WHAT IS EXPECTED — Go to the line that contains "Calculated properties" and extract it along with every line after it, exactly, through the end of the data below.

[[ INFORMATION GIVEN open ]]

First-principles data

r2SCAN meta-GGA predicts that trigonal CuRh2 [P-3m1, no. 164] has a heat of formation of 0.05 eV/atom. r2SCAN meta-GGA gives the (111) surface of RbAu3Ga2 [Pnma] a work function Φ of 3.39 eV. r2SCAN+rVV10 predicts that a (221)-oriented surface of orthorhombic TiK2TeS2 [Cmcm, no. 63] has an E_surf of 0.36 J/m². HSE06+D3 gives Sb2TeSe2 [R3m] a magnetization M of 0.00 μB per atom.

Calculated properties

compound, symmetry, case, method, result
CsKRb2I2Br2, #119, -, PET-OMat-S+D3(BJ) (machine-learned potential), volume 46.5 Å³ per atom
KHg2, -, "(110) film, thickness t ≈ 9 Å", LDA, work function 3.16 eV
First-principles data

ωB97M-V//ωB97X-D3(BJ) run on gas-phase dissociative ionization e⁻ + SnH2Ph → SnH2⁺ (as loosely held pieces) + Ph + 2 e⁻ (remark: not checked against measurements) finished: 0 K thermochemical limit for the reaction = 9.88 eV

[[ INFORMATION GIVEN closed ]]

ANSWER BELOW —
Calculated properties

compound, symmetry, case, method, result
CsKRb2I2Br2, #119, -, PET-OMat-S+D3(BJ) (machine-learned potential), volume 46.5 Å³ per atom
KHg2, -, "(110) film, thickness t ≈ 9 Å", LDA, work function 3.16 eV
First-principles data

ωB97M-V//ωB97X-D3(BJ) run on gas-phase dissociative ionization e⁻ + SnH2Ph → SnH2⁺ (as loosely held pieces) + Ph + 2 e⁻ (remark: not checked against measurements) finished: 0 K thermochemical limit for the reaction = 9.88 eV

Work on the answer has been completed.